WHAT YOU SHOULD DO:
In the records below, begin at the line that has "## monoclinic RuNi2Cu" and stop after the line that has "DOS spin polarization near E_F: -14.72 %"; quote those lines verbatim and nothing more.

Stored data entries:
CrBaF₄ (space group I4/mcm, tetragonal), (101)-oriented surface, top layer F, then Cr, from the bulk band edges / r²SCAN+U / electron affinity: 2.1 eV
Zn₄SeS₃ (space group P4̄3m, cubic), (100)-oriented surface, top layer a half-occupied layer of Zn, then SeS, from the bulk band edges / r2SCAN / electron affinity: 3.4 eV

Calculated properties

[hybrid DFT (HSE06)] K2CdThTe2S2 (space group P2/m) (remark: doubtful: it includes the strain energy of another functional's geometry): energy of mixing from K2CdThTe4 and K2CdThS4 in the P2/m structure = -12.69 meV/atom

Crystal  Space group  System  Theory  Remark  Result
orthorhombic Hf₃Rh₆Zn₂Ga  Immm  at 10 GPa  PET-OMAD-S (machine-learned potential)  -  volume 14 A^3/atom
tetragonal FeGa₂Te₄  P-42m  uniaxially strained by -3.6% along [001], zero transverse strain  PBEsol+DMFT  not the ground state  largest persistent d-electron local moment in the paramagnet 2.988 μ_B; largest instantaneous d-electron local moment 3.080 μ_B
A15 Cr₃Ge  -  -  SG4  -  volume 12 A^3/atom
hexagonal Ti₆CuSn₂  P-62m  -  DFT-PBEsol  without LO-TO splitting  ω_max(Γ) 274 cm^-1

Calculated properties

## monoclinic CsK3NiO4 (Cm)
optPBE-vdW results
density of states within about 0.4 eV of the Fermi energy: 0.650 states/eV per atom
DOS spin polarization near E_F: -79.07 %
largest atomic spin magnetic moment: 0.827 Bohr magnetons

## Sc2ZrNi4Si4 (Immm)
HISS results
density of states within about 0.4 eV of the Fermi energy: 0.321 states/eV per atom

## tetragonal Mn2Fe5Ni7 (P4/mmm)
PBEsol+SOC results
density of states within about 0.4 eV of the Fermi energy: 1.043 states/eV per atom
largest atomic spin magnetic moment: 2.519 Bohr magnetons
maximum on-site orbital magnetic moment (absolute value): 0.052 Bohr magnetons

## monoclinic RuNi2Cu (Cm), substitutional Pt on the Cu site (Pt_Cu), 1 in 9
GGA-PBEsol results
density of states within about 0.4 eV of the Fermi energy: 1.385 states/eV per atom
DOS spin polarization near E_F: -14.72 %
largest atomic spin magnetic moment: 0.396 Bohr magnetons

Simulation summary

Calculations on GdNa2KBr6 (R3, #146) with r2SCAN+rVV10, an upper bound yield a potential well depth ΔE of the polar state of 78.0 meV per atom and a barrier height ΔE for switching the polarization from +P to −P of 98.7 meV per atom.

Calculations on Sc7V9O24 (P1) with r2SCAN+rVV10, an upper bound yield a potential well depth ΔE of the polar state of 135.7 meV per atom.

SOLUTION TO THIS EXERCISE:
## monoclinic RuNi2Cu (Cm), substitutional Pt on the Cu site (Pt_Cu), 1 in 9
GGA-PBEsol results
density of states within about 0.4 eV of the Fermi energy: 1.385 states/eV per atom
DOS spin polarization near E_F: -14.72 %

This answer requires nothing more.